**Assigned task:** Give the number of lines in the data below where the word "potential" appears, and nothing besides.

Supplied records: Begin

crystal; symmetry; case; experiment; theory; remark; result
MgNiIn; Pnma; (010) surface, 10.7 Å film; -; r2SCAN meta-GGA; -; "⟨dNN⟩ 2.559 Å; extent of the slab's atomic coordinates along the surface normal 8.793 Å; shortest nearest-neighbor distance 2.519 Å"
CSi6V10; P-31m, #162; point defect v_V⁰ (site 1 of 3), 34 atoms per supercell; -; r2SCAN meta-GGA; -; DOS near EF (about ±0.4 eV) 0.618 states/eV per atom
MoP4TaW2; P3m1, #156; -; -; WC; -; DOS near EF (about ±0.4 eV) 0.411 states/eV per atom
CdRb2SnTe4; I-42m, #121; point defect F_i⁰, pure-element reservoirs, 32-atom supercell; -; r²SCAN+rVV10; doubtful; defect formation enthalpy ΔHf -1.87 eV
(110) Nb4RhTa3 surface; P4/mmm, #123; 4.6 Å thick film; -; HISS; doubtful: it includes the strain energy of another functional's geometry; specific surface energy 2.56 J/m^2
AlGa2Zr6; P-62m, #189; -; -; r2SCAN meta-GGA; -; atomic volume 20.9 Å3/atom
B6Y; Pm-3m, #221; point defect Ta_Y, 1/4 substitution; -; vdW-DF3-opt2; doubtful: it includes the strain energy of another functional's geometry; substitution energy E_sub 4.47 eV
Ba2Bi2In3; -; film with its surfaces parallel to the (100) planes, thickness ≈ 12 Å, indices referred to the ordered cell, As substituted for the outermost Bi; -; DFT-LDA; doubtful; DOS near EF (about ±0.2 eV) 0.412 states/eV per atom
GeOZr3; Cmcm, #63; -; -; r²SCAN+D3(BJ); -; DOS near EF (about ±0.2 eV) 0.350 states/eV per atom
YScAu2Ge2; P3m1; -; -; DFT (PBEsol); -; "DOS near EF (about ±0.2 eV) 0.291 states/eV per atom; G_VRH 52.80 GPa; VRH-averaged elastic modulus E 136.4 GPa; elastic stiffness constant C11 199.0 GPa; elastic stiffness constant C12 109.4 GPa; elastic stiffness constant C13 62.70 GPa"
HfMg2Pd9; P4/mmm, #123; -; -; r2SCAN meta-GGA; -; DOS near EF (about ±0.4 eV) 0.745 states/eV per atom
Cu3Si; Pmmn, #59; point defect Ag_Cu (site 1 of 2), 1/24 substitution; -; r2SCAN meta-GGA; -; DOS near EF (about ±0.4 eV) 0.253 states/eV per atom
Ag3Al2Au3; P-62m, #189; point defect Cu_Au, 1/9 substitution; -; r2SCAN meta-GGA; -; DOS near EF (about ±0.4 eV) 0.203 states/eV per atom
PdZn5; Cmmm, #65; -; -; DFT (PBEsol); -; atomic volume 13.7 Å3/atom
(010) CdHgSe3Zn surface; Cm, #8; 6.3 Å thick film; -; HISS; -; ionization potential 6.35 eV
GePt7; Fm-3m, #225; point defect V_Pt⁰ (next to 2 Ge and 10 Pt), 32 atoms per supercell; -; r²SCAN+SOC; -; DOS near EF (about ±0.4 eV) 0.866 states/eV per atom
O2Pb; Pnma, #62; point defect Au_Pb, 1/8 substitution; -; r2SCAN meta-GGA; -; substitution energy E_sub 3.67 eV
(100) Cl2H3Rb5 surface; C2/m, #12; 18.7 Å thick film; -; optB88-vdW; doubtful: it includes the strain energy of another functional's geometry; specific surface energy 0.38 J/m^2
M'-LuTaO4; P2/c; Cd substituting for Lu, 1 in 4; -; r2SCAN meta-GGA; -; "net μ_spin per cell 1 μB; maximum local spin moment 0.145 μB"
IrLaLu5Te2; Amm2, #38; -; -; MACE-MPA-0 (machine-learned potential); -; θD from elastic constants 179.3 K
Sr3Fe2PbO9; P-3m1; -; -; HSE06 hybrid DFT; -; calculated bandgap 0.00 eV
K2NbO6Ta; I4mm, #107; -; KTa0.5Nb0.5O3 (alloy): band gap = 3.6 eV; MN15; -; calculated bandgap 4.92 eV
TaNb7; I4/mmm; (100) surface, 9.2 Å film; -; HSE06 hybrid DFT; doubtful: it includes the strain energy of another functional's geometry; specific surface energy 2.30 J/m^2
Hf2Se7Te3Zr3; Cm, #8; two-dimensional (2D) nanosheet, 2-layer stack; -; r2SCAN meta-GGA; -; E_vac − E_CBM 5.03 eV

Supplied records: End

**Answer to this problem:** 2